THE PROBLEM>
The entries that follow include a run beginning at the line with "Ta₄N₅(001) surface &" and ending at the line with "tetragonal WSi₂(001) surface"; restate that run word for word and leave the rest out.

(SOURCE MATERIAL Opens)

Crystal & Symmetry & Case & Theory & Remark & Specific surface energy [J/m²] \\
\hline
Ta₄N₅(001) surface & I4/m & slab thickness = 8.6 Å & DFT-PBE & - & 1.48 \\
alpha-cristobalite-like CO₂(001) surface & - & slab thickness = 5.6 Å & MACE-MPA-0 (machine-learned potential) & - & -0.50 \\
tetragonal WSi₂(001) surface & I4/mmm & slab thickness = 7.9 Å & DFT-PBEsol & doubtful: it includes the strain energy of another functional's geometry & 2.72 \\
TaNbCS(010) surface & Imm2 & slab thickness = 4.7 Å & MACE-MPA-0 (machine-learned potential) & - & 1.70 \\
FeCo₂Ni₂(100) surface & C2/m & slab thickness = 14.2 Å & MACE-MPA-0 (machine-learned potential) & - & 2.41 \\
CoNi₂Si₆(101̄0) surface & P3̄m1 & slab thickness = 6.5 Å & MACE-MPA-0 (machine-learned potential) & - & 1.43 \\
D022 VAl₃(100) surface & - & slab thickness = 3.8 Å & DFT-PBE & - & 1.91 \\
Mn2FeSn & Ama2 & (100) surface, 4.2 Å film & DFT (LDA) & doubtful: it includes the strain energy of another functional's geometry & 2.15 \\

(SOURCE MATERIAL Closes)

SOLUTION FOR THIS TASK>
Ta₄N₅(001) surface & I4/m & slab thickness = 8.6 Å & DFT-PBE & - & 1.48 \\
alpha-cristobalite-like CO₂(001) surface & - & slab thickness = 5.6 Å & MACE-MPA-0 (machine-learned potential) & - & -0.50 \\
tetragonal WSi₂(001) surface & I4/mmm & slab thickness = 7.9 Å & DFT-PBEsol & doubtful: it includes the strain energy of another functional's geometry & 2.72 \\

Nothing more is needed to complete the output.